When you find the line with "When CCCC/RhSi(011) (MnP-type, Si-terminated, axes" among the records below, reproduce it and each line after it exactly, ending with the line with "When the CH₃CH₂C".
Recorded information section start
Computed values

We ran r2SCAN on an O vacancy filled by one H in amorphous In-Ga-Zn oxide, In:Ga:Zn atomic ratio 2:1:3 (averaged over sites, Fermi level at EC, chemical potentials from ½O₂ and ½H₂) (remark: a learned potential made the glass; not checked against measurements; some of its traps are shallow in r2SCAN, and may ionise in a larger cell) and found that its formation energy of the defect in the -1 charge state is 4.88 eV.
When CCCC/RhSi(011) (MnP-type, Si-terminated, axes b < a < c) is calculated with optB88-vdW//rev-vdW-DF2 (remark: the same calculation in rev-vdW-DF2 missed its lab check), the formation energy relative to CH₄(g) and H₂(g) is 7.97 eV.
We ran rev-vdW-DF2 on the cyclo[C(CH₂CH₃)(SiH₂)CHCHCHCH] ring on Ni-terminated Ni₂Si(100), δ phase, axes ordered b < a < c (remark: this method missed its lab check) and found that its formation energy relative to CH₄(g), SiH₄(g) and H₂(g) is 4.22 eV.
We ran r2SCAN on the N_O defect in a-In-Zn-O (In/Zn = 1/1) (averaged over sites, Fermi level at EC, chemical potentials from ½N₂ and ½O₂) (remark: a learned potential made the glass; not checked against measurements, and a related check on crystals missed; a single hole may be bound too weakly) and found that its formation energy of the defect in the 0 charge state is 4.60 eV.
When the CH₃CH₂C adsorbate on the Ni/Si-terminated NiSi(111) facet is calculated with optB88-vdW//rev-vdW-DF2 (remark: the same calculation in rev-vdW-DF2 missed its lab check), the formation energy relative to CH₄(g) and H₂(g) is 2.07 eV.
When O interstitial near the amorphous Al₂O₃/amorphous InGaZn₄O₇ interface (0.6 Å into the amorphous InGaZn4O7 from interface 2, bonded to 1 In + 1 O + 1 Zn at charge 0, bonded to 1 Al + 2 In + 1 Zn at charge -2, Fermi level at the VBM of amorphous InGaZn4O7, against O2 molecules) is calculated with HISS (remark: one site in one model; not converged with the cell's size; not checked against measurements), the formation energy, charge state -1 is 3.07 eV and the formation energy, charge state -2 is 4.98 eV.
We ran optB88-vdW//rev-vdW-DF2 on CH₃C adspecies on the Si-terminated (011) surface of PtSi (cell axes b < a < c) (remark: the same calculation in rev-vdW-DF2 missed its lab check; the surface itself rearranges) and found that its formation energy relative to CH₄(g) and H₂(g) is 2.39 eV.
We ran optB88-vdW//rev-vdW-DF2 on adsorbed CH₃C(CH₂)N on ε-TaN(101̄1) (N termination) (remark: the same calculation in rev-vdW-DF2 missed its lab check) and found that its formation energy relative to CH₄(g), NH₃(g) and H₂(g) is 0.48 eV.
When CH₃C(C)CHCC on Ru(0001) is calculated with RPBE//rev-vdW-DF2 (remark: the same calculation in rev-vdW-DF2 missed its lab check), the formation energy relative to CH₄(g) and H₂(g) is 7.53 eV.
We ran RPBE//rev-vdW-DF2 on CH₂C(O)CHC(CH)O on Mo(321) (remark: the same calculation in rev-vdW-DF2 missed its lab check) and found that its formation energy relative to CH₄(g), H₂O(g) and H₂(g) is 5.23 eV.
We ran rev-vdW-DF2 on cyclo[CH(SiCl)CHCHCHCH] adsorbate on the Si-terminated (101̄2) surface of NbSi₂ (remark: this method missed its lab check) and found that its formation energy with HCl(g), SiH₄(g), CH₄(g) and H₂(g) as reference species is 3.70 eV.
We ran r²SCAN+rVV10//rev-vdW-DF2 on CH₃COH on Rh(111) (remark: the same calculation in rev-vdW-DF2 missed its lab check; the slab's lower magnetic state isn't used) and found that its formation energy relative to CH₄(g), H₂O(g) and H₂(g) is 1.61 eV.
We ran RPBE//rev-vdW-DF2 on AlH on the Al-terminated (001) surface of θ-phase CuAl₂ (remark: the same calculation in rev-vdW-DF2 missed its lab check) and found that its ΔEf vs. Al(s) and H₂(g) is 0.04 eV.
When the O-site F dopant in a-InGaZnO₄ (EF = E_CBM, chemical potentials from ½F₂ and ½O₂, O site with bonds of 1.89 Å to Ga, 2.07 and 2.15 Å to Zn and 2.13 Å to In before substitution) is calculated with HSE06 (remark: a learned potential made the glass; not checked against measurements; one site in one model), the formation energy of the defect in the +1 charge state is -0.98 eV.
We ran HSE06 (relaxed in HSE06) on F interstitial in 1:1:2 (In:Ga:Zn) amorphous In-Ga-Zn oxide (fluoride when the charge is -1, F bridging Zn, Zn and In at 2.00, 2.39 and 2.49 Å respectively, Fermi level at the CB minimum, μ_F taken from ½F₂) (remark: a learned potential made the glass; not checked against measurements; one site in one model) and found that its formation energy of the defect in the -1 charge state is -3.02 eV.
We ran rev-vdW-DF2 on CH(ads) on CoSi₂(111) with Si termination and a precoverage of 13.5 Si/nm² (1.12 nm² of surface per periodic cell) (remark: this method missed its lab check on clean surfaces) and found that its formation energy relative to CH₄(g) and H₂(g) is 0.82 eV and its adsorption energy relative to that on the clean surface (positive = destabilized) is -1.07 eV.
We ran RPBE//rev-vdW-DF2 on Mo(CO)₂ adsorbed on the (110) facet of Mo₃Si with Si as the terminating layer (remark: the same calculation in rev-vdW-DF2 missed its lab check) and found that its E_form using solid Mo and CH₄, H₂O and H₂ gases as references is 3.64 eV.
We ran r²SCAN+rVV10//rev-vdW-DF2 on CH2CH adsorbed on Mo/N-terminated β-Mo2N(001) (remark: the same calculation in rev-vdW-DF2 missed its lab check) and found that its formation energy relative to CH₄(g) and H₂(g) is 1.47 eV.
We ran r²SCAN+rVV10//rev-vdW-DF2 on cyclo[CH(SiCl)CHCHCHCH] adsorbed on Si/Ti-terminated C54-TiSi2(131) (axes a < b < c) (remark: the same calculation in rev-vdW-DF2 missed its lab check; some starts fell apart, so it may be short-lived) and found that its formation energy with HCl(g), SiH₄(g), CH₄(g) and H₂(g) as reference species is 3.73 eV.
When CH3NC(CH3)NCH adsorbed on Ir(111) is calculated with optB88-vdW//rev-vdW-DF2 (remark: the same calculation in rev-vdW-DF2 missed its lab check), the formation energy relative to CH₄(g), NH₃(g) and H₂(g) is 3.46 eV.
We ran r²SCAN+rVV10//rev-vdW-DF2 on Cp adsorbed on Al/Ni-terminated NiAl(110) precovered with 2.1 I per nm² (0.94 nm² of surface per periodic cell) (remark: the same calculation in rev-vdW-DF2 missed its lab check on clean surfaces) and found that its formation energy relative to CH₄(g) and H₂(g) is 5.76 eV and its adsorption energy relative to that on the clean surface (positive = destabilized) is -0.14 eV.
We ran HISS on near-interface oxygen vacancy in a-HfO₂/a-InGaZn₄O₇ (4-coordinated site (all Hf) in a-HfO₂, 5.5 Å away from interface 2, EF at the top of the a-InGaZn₄O₇ valence band, μ set by molecular O₂) (remark: one site in one model; not checked against measurements) and found that its formation energy, charge state 0 is 6.52 eV.
We ran HSE06 on interstitial H near the interface between nitrided SiO₂ and the polar faces of 4H-SiC (1.1 Å into the amorphous SiO2 from interface 1, the Si face, (0001), of 4H-SiC against nitrided SiO2, bonded to 1 C at charge +2, bonded to 1 Si at charge -1, Fermi level at the VBM of 4H-SiC, against H2 molecules) (remark: one site in one model; includes a wider rearrangement of the stack; not checked against measurements) and found that its formation energy, charge state +2 is -2.03 eV.
When fluorine incorporated in place of oxygen in an amorphous oxide of In, Ga and Zn in the atomic ratio 1:4:1 (averaged over sites, Fermi level at EC, chemical potentials from ½F₂ and ½O₂) is calculated with r2SCAN (remark: a learned potential made the glass; not checked against measurements; some of its traps are shallow in r2SCAN, and may ionise in a larger cell), the formation energy of the defect in the -1 charge state is 0.68 eV.
When the N_O defect in a-In-Zn-O (In/Zn = 2/1) (O site with In nearest neighbors at 2.05, 2.10, 2.20 and 2.34 Å before doping, EC − EF = 0, energies referred to ½N₂ and ½O₂) is calculated with DD-PBE0 (remark: a learned potential made the glass; not checked against measurements, and a related check on crystals missed; a single hole may be bound too weakly; one site in one model), the formation energy of the defect in the 0 charge state is 5.17 eV.
We ran optB88-vdW//rev-vdW-DF2 on Ta(CH₃NCH₂)(N(CH₃)₂) on the Si-terminated TaSi₂(101̄2) surface (remark: the same calculation in rev-vdW-DF2 missed its lab check) and found that its E_form using solid Ta and CH₄, NH₃ and H₂ gases as references is 1.84 eV.
We ran r2SCAN on an interstitial N₂ molecule in amorphous In-Ga-Zn oxide (In:Ga:Zn = 1:1:4) (site beside a cavity, molecular N₂ when q = 0, no metal–N bond at either end, n-type limit with EF at the CBM, vs. N₂ gas) (remark: a learned potential made the glass; not checked against measurements; without dispersion; one site in one model) and found that its formation energy of the defect in the 0 charge state is 0.30 eV.
We ran r²SCAN+rVV10//rev-vdW-DF2 on SiHI adspecies on the Si termination of tetragonal MoSi₂(112) (remark: the same calculation in rev-vdW-DF2 missed its lab check) and found that its formation energy relative to SiH₄(g), HI(g) and H₂(g) is -1.66 eV.
When interstitial Cl in amorphous In-Ga-Zn oxide (In:Ga:Zn = 5:1:6) (at a site where it rests at charge -1 as a chloride ion, with Cl bonded to Zn at 2.33 Å, Zn at 2.47 Å, Zn at 2.65 Å, Fermi level at the conduction band minimum, against ½Cl2) is calculated with DD-PBE0 (remark: a learned potential made the glass; not checked against measurements; one site in one model), the formation energy of the defect in the -1 charge state is -0.60 eV.
When F interstitial in 3:1:1 (In:Ga:Zn) amorphous In-Ga-Zn oxide (fluoride site at q = -1, F–In bond lengths 2.20 and 2.26 Å, Fermi level at the CBM, referenced to ½F₂) is calculated with r2SCAN (remark: a learned potential made the glass; not checked against measurements; one site in one model), the formation energy of the defect in the -1 charge state is -3.48 eV.
When atomic Co adsorbed on Co/Si-terminated CoSi(100) precovered with 9.4 SiCl per nm² (1.17 nm² of surface per periodic cell) is calculated with RPBE//rev-vdW-DF2 (remark: the same calculation in rev-vdW-DF2 missed its lab check on clean surfaces), the ΔEf (reference: Co(s)) is -0.46 eV and the adsorption energy relative to that on the clean surface (positive = destabilized) is -1.42 eV.
When interstitial F in amorphous In-Ga oxide (In:Ga = 1:5) (at a site where it rests at charge -1 as a fluoride ion, with F bonded to Ga at 1.95 Å, In at 2.16 Å, Fermi level at the conduction band minimum, against ½F2) is calculated with HSE06 (remark: a learned potential made the glass; not checked against measurements; one site in one model), the formation energy of the defect in the -1 charge state is -3.75 eV.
Recorded information section end
→ **Your response**:
When CCCC/RhSi(011) (MnP-type, Si-terminated, axes b < a < c) is calculated with optB88-vdW//rev-vdW-DF2 (remark: the same calculation in rev-vdW-DF2 missed its lab check), the formation energy relative to CH₄(g) and H₂(g) is 7.97 eV.
We ran rev-vdW-DF2 on the cyclo[C(CH₂CH₃)(SiH₂)CHCHCHCH] ring on Ni-terminated Ni₂Si(100), δ phase, axes ordered b < a < c (remark: this method missed its lab check) and found that its formation energy relative to CH₄(g), SiH₄(g) and H₂(g) is 4.22 eV.
We ran r2SCAN on the N_O defect in a-In-Zn-O (In/Zn = 1/1) (averaged over sites, Fermi level at EC, chemical potentials from ½N₂ and ½O₂) (remark: a learned potential made the glass; not checked against measurements, and a related check on crystals missed; a single hole may be bound too weakly) and found that its formation energy of the defect in the 0 charge state is 4.60 eV.
When the CH₃CH₂C adsorbate on the Ni/Si-terminated NiSi(111) facet is calculated with optB88-vdW//rev-vdW-DF2 (remark: the same calculation in rev-vdW-DF2 missed its lab check), the formation energy relative to CH₄(g) and H₂(g) is 2.07 eV.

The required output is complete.